WHAT THE EXERCISE ASKS
Begin at the line below that has "Ni₅Cr in P4/mmm" and stop after the line that has "Within DFT (PBEsol), MoV₂Ge₆". Please restate only those lines, word for word.

INFORMATION
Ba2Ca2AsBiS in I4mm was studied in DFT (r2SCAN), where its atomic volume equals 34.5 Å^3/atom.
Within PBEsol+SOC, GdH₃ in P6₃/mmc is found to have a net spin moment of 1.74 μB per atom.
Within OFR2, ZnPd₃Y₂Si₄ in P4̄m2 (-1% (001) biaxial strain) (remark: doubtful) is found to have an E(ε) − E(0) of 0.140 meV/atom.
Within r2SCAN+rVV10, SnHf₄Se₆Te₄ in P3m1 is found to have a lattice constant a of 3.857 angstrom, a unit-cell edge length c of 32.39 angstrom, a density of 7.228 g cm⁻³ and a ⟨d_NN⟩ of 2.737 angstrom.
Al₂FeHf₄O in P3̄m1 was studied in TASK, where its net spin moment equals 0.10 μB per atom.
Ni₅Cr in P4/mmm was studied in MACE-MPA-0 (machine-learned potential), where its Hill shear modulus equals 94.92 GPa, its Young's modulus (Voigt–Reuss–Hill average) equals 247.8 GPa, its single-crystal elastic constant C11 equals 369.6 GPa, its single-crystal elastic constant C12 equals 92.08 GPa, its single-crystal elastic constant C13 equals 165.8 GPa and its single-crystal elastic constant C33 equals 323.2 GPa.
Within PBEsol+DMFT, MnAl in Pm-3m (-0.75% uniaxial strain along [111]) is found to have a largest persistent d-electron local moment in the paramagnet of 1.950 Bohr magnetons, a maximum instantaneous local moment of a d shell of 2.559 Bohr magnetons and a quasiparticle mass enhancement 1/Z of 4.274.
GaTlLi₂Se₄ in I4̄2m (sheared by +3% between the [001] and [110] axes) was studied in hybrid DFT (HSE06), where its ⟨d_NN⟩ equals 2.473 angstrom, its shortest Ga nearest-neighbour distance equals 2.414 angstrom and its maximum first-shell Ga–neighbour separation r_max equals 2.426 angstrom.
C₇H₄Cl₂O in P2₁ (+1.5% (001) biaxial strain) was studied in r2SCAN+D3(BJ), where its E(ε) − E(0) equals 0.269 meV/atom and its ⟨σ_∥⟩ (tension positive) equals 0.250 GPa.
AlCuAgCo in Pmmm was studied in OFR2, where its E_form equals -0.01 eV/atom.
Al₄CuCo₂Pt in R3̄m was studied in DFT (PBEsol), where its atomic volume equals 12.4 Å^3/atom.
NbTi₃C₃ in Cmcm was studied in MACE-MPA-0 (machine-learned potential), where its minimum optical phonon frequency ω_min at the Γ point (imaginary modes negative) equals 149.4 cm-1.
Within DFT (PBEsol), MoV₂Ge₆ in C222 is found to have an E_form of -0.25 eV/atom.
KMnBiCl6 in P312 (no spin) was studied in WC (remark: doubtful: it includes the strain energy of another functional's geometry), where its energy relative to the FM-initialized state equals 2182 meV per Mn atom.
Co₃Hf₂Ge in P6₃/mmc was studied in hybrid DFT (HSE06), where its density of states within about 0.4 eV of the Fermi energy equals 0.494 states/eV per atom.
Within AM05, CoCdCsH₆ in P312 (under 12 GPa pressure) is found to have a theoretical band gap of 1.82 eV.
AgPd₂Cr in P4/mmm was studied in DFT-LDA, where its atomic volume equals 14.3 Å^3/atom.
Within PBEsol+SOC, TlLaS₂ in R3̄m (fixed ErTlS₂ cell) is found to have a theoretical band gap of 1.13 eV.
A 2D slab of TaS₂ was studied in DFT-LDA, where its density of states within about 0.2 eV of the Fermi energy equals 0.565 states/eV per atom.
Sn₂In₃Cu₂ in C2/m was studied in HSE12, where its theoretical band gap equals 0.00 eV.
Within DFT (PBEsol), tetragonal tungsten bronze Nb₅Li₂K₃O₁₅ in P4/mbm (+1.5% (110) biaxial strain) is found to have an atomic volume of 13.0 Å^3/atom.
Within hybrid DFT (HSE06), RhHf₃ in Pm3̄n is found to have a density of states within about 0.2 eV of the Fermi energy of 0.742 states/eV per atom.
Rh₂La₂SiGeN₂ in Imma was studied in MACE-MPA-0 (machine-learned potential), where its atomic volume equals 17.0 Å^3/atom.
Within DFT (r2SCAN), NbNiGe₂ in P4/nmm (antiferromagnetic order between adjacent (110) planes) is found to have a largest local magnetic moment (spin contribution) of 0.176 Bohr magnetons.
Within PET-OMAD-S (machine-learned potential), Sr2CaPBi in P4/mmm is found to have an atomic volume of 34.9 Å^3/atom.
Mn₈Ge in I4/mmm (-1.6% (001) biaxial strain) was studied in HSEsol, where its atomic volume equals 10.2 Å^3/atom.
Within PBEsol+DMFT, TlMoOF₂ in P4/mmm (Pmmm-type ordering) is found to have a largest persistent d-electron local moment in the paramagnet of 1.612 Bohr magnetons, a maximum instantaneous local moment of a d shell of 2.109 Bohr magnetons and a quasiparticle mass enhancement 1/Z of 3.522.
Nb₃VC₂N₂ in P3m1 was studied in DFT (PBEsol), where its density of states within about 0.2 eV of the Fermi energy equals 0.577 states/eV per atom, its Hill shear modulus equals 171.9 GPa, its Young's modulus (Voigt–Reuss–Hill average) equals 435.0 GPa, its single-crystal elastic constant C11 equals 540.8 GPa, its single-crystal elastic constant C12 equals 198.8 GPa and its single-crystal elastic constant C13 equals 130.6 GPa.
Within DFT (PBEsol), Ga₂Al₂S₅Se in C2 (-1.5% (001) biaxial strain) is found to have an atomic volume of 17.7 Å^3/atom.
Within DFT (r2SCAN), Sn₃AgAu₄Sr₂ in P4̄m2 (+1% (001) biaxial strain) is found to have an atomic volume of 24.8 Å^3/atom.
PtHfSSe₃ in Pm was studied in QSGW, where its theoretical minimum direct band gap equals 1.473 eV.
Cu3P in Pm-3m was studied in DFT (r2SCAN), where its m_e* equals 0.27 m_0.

YOUR SOLUTION
Ni₅Cr in P4/mmm was studied in MACE-MPA-0 (machine-learned potential), where its Hill shear modulus equals 94.92 GPa, its Young's modulus (Voigt–Reuss–Hill average) equals 247.8 GPa, its single-crystal elastic constant C11 equals 369.6 GPa, its single-crystal elastic constant C12 equals 92.08 GPa, its single-crystal elastic constant C13 equals 165.8 GPa and its single-crystal elastic constant C33 equals 323.2 GPa.
Within PBEsol+DMFT, MnAl in Pm-3m (-0.75% uniaxial strain along [111]) is found to have a largest persistent d-electron local moment in the paramagnet of 1.950 Bohr magnetons, a maximum instantaneous local moment of a d shell of 2.559 Bohr magnetons and a quasiparticle mass enhancement 1/Z of 4.274.
GaTlLi₂Se₄ in I4̄2m (sheared by +3% between the [001] and [110] axes) was studied in hybrid DFT (HSE06), where its ⟨d_NN⟩ equals 2.473 angstrom, its shortest Ga nearest-neighbour distance equals 2.414 angstrom and its maximum first-shell Ga–neighbour separation r_max equals 2.426 angstrom.
C₇H₄Cl₂O in P2₁ (+1.5% (001) biaxial strain) was studied in r2SCAN+D3(BJ), where its E(ε) − E(0) equals 0.269 meV/atom and its ⟨σ_∥⟩ (tension positive) equals 0.250 GPa.
AlCuAgCo in Pmmm was studied in OFR2, where its E_form equals -0.01 eV/atom.
Al₄CuCo₂Pt in R3̄m was studied in DFT (PBEsol), where its atomic volume equals 12.4 Å^3/atom.
NbTi₃C₃ in Cmcm was studied in MACE-MPA-0 (machine-learned potential), where its minimum optical phonon frequency ω_min at the Γ point (imaginary modes negative) equals 149.4 cm-1.
Within DFT (PBEsol), MoV₂Ge₆ in C222 is found to have an E_form of -0.25 eV/atom.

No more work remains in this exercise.